Write out again each line of the material below, unchanged, from the first one to the line that holds "near-interfacial H_i defect".
Start of DATASET CONTENT
the reaction AlH2(Me-amd)* → AlH(Me-amd)* + H* on Al-terminated RuAl(100), Me-amd: N,N'-dimethylacetamidinate / rev-vdW-DF2 (remark: this method missed its lab check) / activation barrier from the adsorbed reactant: 1.13 eV / energy of the transition state relative to the gas-phase reactant: -1.35 eV
near-interfacial H_i defect in the SiO₂-on-4H-SiC(1-100) structure, 0.1 Å into the 4H-SiC from interface 1, bonded to 1 O at charge +1, bonded to 1 O at charge -1 / r2SCAN (remark: one site in one model; shallow levels aren't counted; the H stays a proton, with its electrons on the stack's own atoms; its depth differs with its charge) / stable charge with the Fermi level at the VBM of 4H-SiC: 1 e / stable charge with the Fermi level at the CBM of 4H-SiC: -1 e
(0001)-oriented wurtzite AlN between shorted (111)-oriented platinum electrodes, idealized single-domain stack with sharp interfaces, film of 12 cation planes, its in-plane lattice imposed on cubic close-packed Pt / LDA on r2SCAN+rVV10 geometries (remark: the same calculation in r2SCAN+rVV10 missed its lab check; an electrode reconstructed; includes any change in the interface's bonding) / change in the electron barrier on polarization switching (pointing away from the electrode minus toward it): 0.10 eV
amorphous mixed oxide of indium, gallium and zinc in the atomic proportions 2:1:2, O atom (bonded to 1 Ga and 3 Zn; 3.45 Å from the defect) at interstitial H (charge -1; as a hydroxyl; nearest metals Ga at 2.4 Å, Zn at 2.4 Å, Zn at 2.6 Å, Zn at 2.7 Å and Zn at 2.9 Å) / HSE06 on r2SCAN geometries (remark: such values missed their lab check; a learned potential made the glass; metals trap two of the electrons, and in HSE06 such forms are almost never as stable as charge +1; includes a lasting rearrangement of the glass) / quadrupole coupling C_Q of ¹⁷O: -3.09 MHz
titanium nitride (TiN) (Fm-3m), triangular-microfaceted close-packed step (B step) between N-terminated (111) terraces, 1 ML step without reconstruction, from vicinal (332) (w_terrace = 13.8 Å), 2nd most stable step-edge termination at mid-range μ in PBEsol, CN_min = 2 (N), ΔN_N = +0.33 per period referenced to bulk and terraces, at the 4-coordinate N site, neighbour cutoff 2.53 Å / PBEsol / outward displacement from the bulk site (normal to the vicinal surface): -0.20 Å / mean change in its bond lengths from the bulk: -5.0 %
cleavage of hydrogen from surface-bound CH₂OH, with HCHO and H both staying adsorbed, on CoSi₂(111) terminated by silicon / optB88-vdW//rev-vdW-DF2 (remark: not checked against measurements) / reaction energy (each species adsorbed separately): -0.38 eV
gas-phase dissociation InMe(nPr) → In(nPr) + CH3 / PBE0-D3(BJ)//ωB97X-D3(BJ) (remark: not checked against measurements) / bond dissociation energy at 0 K: 1.18 eV
O vacancy with 2 La in place of Hf and Zr beside it near the interface of orthorhombic Hf0.5Zr0.5O2(100) on amorphous SiO2, located 0.3 Å inside the orthorhombic Hf₀.₅Zr₀.₅O₂ layer from interface 1 / TASK (remark: one site in one model; a metastable level in HSE06; the same calculation in HSE06 missed its lab check) / transition level above valence band of orthorhombic Hf0.5Zr0.5O2 (0/-1): 4.58 eV / transition level above valence band of orthorhombic Hf0.5Zr0.5O2 (-1/-2): 4.58 eV
amorphous InGaZnO₄, O atom (bonded to 1 In and 2 Zn; to 2 In and 2 Zn without the defect; 3.97 Å from the defect) at an O vacancy (charge +2; the missing O was bonded to 1 Ga and 3 Zn; nearest metals Zn at 2.1 Å, Zn at 2.1 Å, Ga at 2.1 Å, Zn at 2.3 Å and Ga at 3.1 Å) / r2SCAN (remark: not checked against measurements; a learned potential made the glass; without the cell's charged background, about 0.2 eV higher per unit of positive charge; with the core hole its sign may differ) / initial-state O 1s binding-energy shift (relative to its element's mean in the defect-free film): 0.04 eV / initial-state O 1s binding-energy shift (relative to the same atom without the defect): 0.01 eV
diamond (carbon), chlorine on a lattice site, charge +2, spin 1/2, about C3v symmetry, nucleus: C with 3 C at 1.48 Å and 1 Cl at 2.05 Å, with the most spin / r2SCAN on HSE06 geometries (remark: in a test radical the isotropic part was over 25% off the all-electron value) / isotropic ¹³C hyperfine coupling a: 178 MHz / axial ¹³C hyperfine coupling b (A∥ = a + 2b): 73.6 MHz
interstitial H in amorphous In-Ga-Zn oxide (In:Ga:Zn = 5:1:3), 168-atom sample no. 2, Fermi level at the conduction band minimum, against ½H2 / HSE06 (relaxed in HSE06) (remark: a learned potential made the glass; not checked against measurements; includes a lasting rearrangement of the glass) / formation energy at the most stable site (charge -1, as a hydroxyl beside two trapped electrons): -0.01 eV
amorphous In-Ga oxide (In:Ga = 1:5), Ga atom (with a share of the trapped electrons; neighbours O at 1.98, 2.04, 2.04 and 2.05 Å; nearest metal Ga at 2.56 Å; 1.64 Å from the defect) at an O vacancy (charge 0; the missing O was bonded to 3 Ga; nearest metals Ga at 1.5 Å, Ga at 1.6 Å, Ga at 2.3 Å, In at 3.1 Å and Ga at 3.4 Å) / LAK ΔSCF on r2SCAN geometries (remark: not checked against measurements; a learned potential made the glass) / core-level Ga 2p binding-energy shift (relative to its element's mean in the defect-free film): -0.03 eV
CH3CH2CH3 adsorbed on Si-terminated Mo5Si3(110) / optB88-vdW//rev-vdW-DF2 (remark: the same calculation in rev-vdW-DF2 missed its lab check) / adsorption energy (negative if bound): -0.41 eV / formation energy (against CH4(g) and H2(g)): 0.92 eV
HZO (HfZrO₄) (P2₁), gadolinium incorporated on the zirconium sublattice, ordered alloy / DD-RSH-CAM (remark: this method missed its lab check) / highest stable charge: 1 e / lowest stable charge: -1 e
reaction Rh(hfac)* + H* → Rh* + Hhfac* on Rh(111), Hhfac: hexafluoroacetylacetone (enol), hfac: hexafluoroacetylacetonate / r2SCAN+rVV10//rev-vdW-DF2 (remark: the same calculation in rev-vdW-DF2 missed its lab check; the saddle is only one stage's, and another may be higher; DFT didn't follow the whole path; the slab's lower magnetic state isn't used) / activation barrier from the separately adsorbed reactants: 0.99 eV
Mo (Im-3m), Cu migration by the vacancy mechanism, path: the lowest for long-range travel, on Mo's site, paired with a vacancy of Mo / r2SCAN (remark: the same calculation in PBEsol missed its lab check) / lowest principal value of the saddle's elastic dipole less the ground state's orientation average (positive if it expands the crystal): -4.5 eV / middle principal value of the saddle's elastic dipole less the ground state's orientation average (positive if it expands the crystal): 0.5 eV / highest principal value of the saddle's elastic dipole less the ground state's orientation average (positive if it expands the crystal): 2.2 eV
aqueous cleavage of the Si-O bond of Si(CH3)-O at a corner of the cage Si4O6, whose other corners bear H (a cluster model of a low-k organosilicate) by H3PO4, 3 additional explicit water molecules, 1 M etchant, associative mechanism / ωB97M-V/SMD//B3LYP-D4 (remark: this method missed its lab check) / Gibbs energy barrier at 25 °C (largest rise from the reactants or any minimum reached first): 71.8 kJ/mol / log10 of the Eyring rate per bond in s⁻¹ (25 °C, 1 mol/L of etchant): 0.2 / log10 of the second-order Eyring rate constant per bond in L mol⁻¹ s⁻¹ (25 °C, dilute limit): 0.2
AlCl* on Al-terminated Al₃Ta(110) / detailed balance with unit sticking on rev-vdW-DF2 (remark: this method missed its lab check on binding energies; some starts fell apart, so it may be short-lived) / log10 of the desorption rate constant in s⁻¹ (200 °C): 0.8 / log10 of the desorption rate constant in s⁻¹ (300 °C): 3.4 / log10 of the desorption rate constant in s⁻¹ (400 °C): 5.2
hcp Ru(0001) / B20 RhSi(001) junction, stacking from bottom to top, 14:4 coincidence cell, strain ≤ 0.5%, close-packed rows rotated by 9° from one crystal to the next / RPBE (remark: the same calculation in r2SCAN missed its lab check; an idealized interface) / work of adhesion (between the lower Ru and the upper RhSi): 2.88 J/m²
gaseous SiMe3Et, name: ethyltrimethylsilane / binary-encounter-Bethe (BEB) theory on Hartree-Fock orbitals with an ωB97M-V threshold (remark: not checked against measurements) / total electron-impact ionization cross section at 10 eV: 0.0100 Å² / total electron-impact ionization cross section at 12 eV: 0.390 Å² / total electron-impact ionization cross section at 15 eV: 1.73 Å² / total electron-impact ionization cross section at 20 eV: 5.90 Å² / total electron-impact ionization cross section at 30 eV: 11.8 Å² / total electron-impact ionization cross section at 50 eV: 16.7 Å²
Sc2BC2 (I4/mmm), r2SCAN structure / PBEsol / mean Fermi velocity: 4.57 ×10⁵ m/s
gaseous Al(CH2CHCH2)Cl2, 10 Pa diluted in 100 Pa N₂ / unimolecular rate theory on ωB97M(2)//PBE0-D3(BJ) (remark: the same calculation in ωB97M-V missed its lab check on main-group rates) / log10 of an upper bound on the total one-step unimolecular decomposition rate in s⁻¹ (100 °C): -15.0 / log10 of an upper bound on the total one-step unimolecular decomposition rate in s⁻¹ (200 °C): -9.1 / log10 of an upper bound on the total one-step unimolecular decomposition rate in s⁻¹ (300 °C): -5.3 / log10 of an upper bound on the total one-step unimolecular decomposition rate in s⁻¹ (400 °C): -2.5 / temperature at which an upper bound on the total one-step unimolecular decomposition rate reaches 0.01 s⁻¹: 420 °C
Si3≡Si• dangling bond near the Si₂N₂O/Si(001) interface, 1.0 Å into the Si from interface 2, total charge 0, reaction: Si• + HF → Si-F + H / HSE06 (remark: one path at one site in one model; a route with other bond changes is lower; the released atom ends up bonded, not free; an end point may not be fully relaxed; not checked against measurements) / forward barrier: 1.07 eV / reverse barrier: 1.52 eV
the gas-phase reaction Zr(NEtMe)4 → Zr(NEtMe)3 + NEtMe / a collision-limit estimate on PBE0-D3(BJ) (remark: not checked against measurements) / log10 of an upper bound on the high-pressure rate constant in s⁻¹ (200 °C): -18.6 / log10 of an upper bound on the high-pressure rate constant in s⁻¹ (300 °C): -11.8 / log10 of an upper bound on the high-pressure rate constant in s⁻¹ (400 °C): -7.0
amorphous SiO₂ with 4.1×10¹⁴ OH/cm², Si(NCO)4 adsorbed, slab cell with a surface area of 1.45 nm² / rev-vdW-DF2//r2SCAN+rVV10 (remark: not checked against measurements; one patch of a glass that a learned potential made; the reference surface relaxed to a lower form; the slab has a lower form) / molecular adsorption energy (negative if bound): -0.95 eV
H/Si(110) surface, H-covered everywhere but the reaction site, reaction AsH3(g) → AsH2* + H* (dissociative adsorption) at two bonded surface atoms (bare Si and bare Si), lateral cell area of 1.25 nm² / transition-state theory on rev-vdW-DF2//r2SCAN+rVV10 (remark: r2SCAN+rVV10 missed its lab check on barriers) / log10 of the rate of crossing the barrier in s⁻¹ (from the gas at 1 Torr, per free site, 400 °C): 3.9 / log10 of the rate of crossing the barrier in s⁻¹ (from the gas at 1 Torr, per free site, 600 °C): 3.6 / log10 of the rate of crossing the barrier in s⁻¹ (from the gas at 1 Torr, per free site, 800 °C): 3.5 / log10 of the rate of crossing the barrier in s⁻¹ (from the gas at 1 Torr, per free site, 1000 °C): 3.5 / log10 of the rate constant of crossing the barrier in s⁻¹ (from the adsorbed state, 400 °C): 10.2 / log10 of the rate constant of crossing the barrier in s⁻¹ (from the adsorbed state, 600 °C): 10.9
Cu2O(100) with 5.6 bridging OH per nm² (a model of copper's native oxide), reaction O-H* + Ru(C6H6)(chd) → O-Ru(C6H6)(chd·H)* (Ru(C6H6)(chd) = (benzene)(1,3-cyclohexadiene)ruthenium), 1.43 nm² cell, gas at 10 Pa / transition-state theory on HSE06-D3(BJ)//r2SCAN+rVV10 (remark: r2SCAN+rVV10 missed its lab check on sticking probabilities; a lower path may exist; with estimated vibrations) / log10 of the rate constant of the reaction from the adsorbed state in s⁻¹ (250 °C): -4.5
the reaction Ti(C2H5)(CH3)Cl2* → Ti(C2H4)(CH3)Cl2* + H* on Al-terminated γ-TiAl(110) / RPBE//rev-vdW-DF2 (remark: this method puts whole depositions too far uphill) / reaction energy (each species adsorbed separately): 0.27 eV
Cu (Fm-3m), Mo-Cl pair (Mo on Cu's site and Cl on Cu's site), 108-site supercell / RPBE on rescaled r2SCAN geometries (remark: the same calculation in r2SCAN missed its lab check on indium's pairs in Cu and Ag) / binding energy (of the most stable configuration found, positive if they attract): 0.108 eV
anatase TiO₂ (101) (bulk I41/amd, free-standing slab, 4 cation layers), 2 by 1 cell, each surface having taken up 2 H₂O for every 39 Å² / r2SCAN+rVV10 (remark: not checked against measurements) / mean bond length of O bound to 2 cations (at the surface): 1.87 Å / mean Bader charge of O bound to 2 cations (at the surface): -1.11 e / mean bond length of O bound to 3 cations (at the surface): 1.97 Å / mean Bader charge of O bound to 3 cations (at the surface): -1.19 e / mean bond length of H2O bound to 1 cation (at the surface): 2.30 Å / mean Bader charge of H2O bound to 1 cation (at the surface): 0.03 e
amorphous HfO2 with 6.7 OH per nm², reaction [C2H5S]* + HfCp(NMe2)3 → NMe2* + [C2H5S]Hf(C5H5)(NMe2)2 (HfCp(NMe2)3 = (cyclopentadienyl)tris(dimethylamido)hafnium) at a full inhibitor layer of ethanethiol (bound by EtSH + OH* → C2H5S* + H2O; 3.3 per nm²), 1.19 nm² cell / optB88-vdW//r2SCAN+rVV10 (remark: not checked against measurements; one patch of a glass that a learned potential made; the separated products may be too high) / reaction energy (from the separated reactants to the separated products): 0.02 eV
lone Sn atom on a substrate-free pristine 1T-TiS₂ single layer, at the site where it adsorbs / r2SCAN+rVV10 (remark: the spin state depends on the k-mesh) / Hirshfeld moment of Sn: 0.01 μB / net spin moment: 0.98 μB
End of DATASET CONTENT
EXERCISE ANSWER ▸
the reaction AlH2(Me-amd)* → AlH(Me-amd)* + H* on Al-terminated RuAl(100), Me-amd: N,N'-dimethylacetamidinate / rev-vdW-DF2 (remark: this method missed its lab check) / activation barrier from the adsorbed reactant: 1.13 eV / energy of the transition state relative to the gas-phase reactant: -1.35 eV
near-interfacial H_i defect in the SiO₂-on-4H-SiC(1-100) structure, 0.1 Å into the 4H-SiC from interface 1, bonded to 1 O at charge +1, bonded to 1 O at charge -1 / r2SCAN (remark: one site in one model; shallow levels aren't counted; the H stays a proton, with its electrons on the stack's own atoms; its depth differs with its charge) / stable charge with the Fermi level at the VBM of 4H-SiC: 1 e / stable charge with the Fermi level at the CBM of 4H-SiC: -1 e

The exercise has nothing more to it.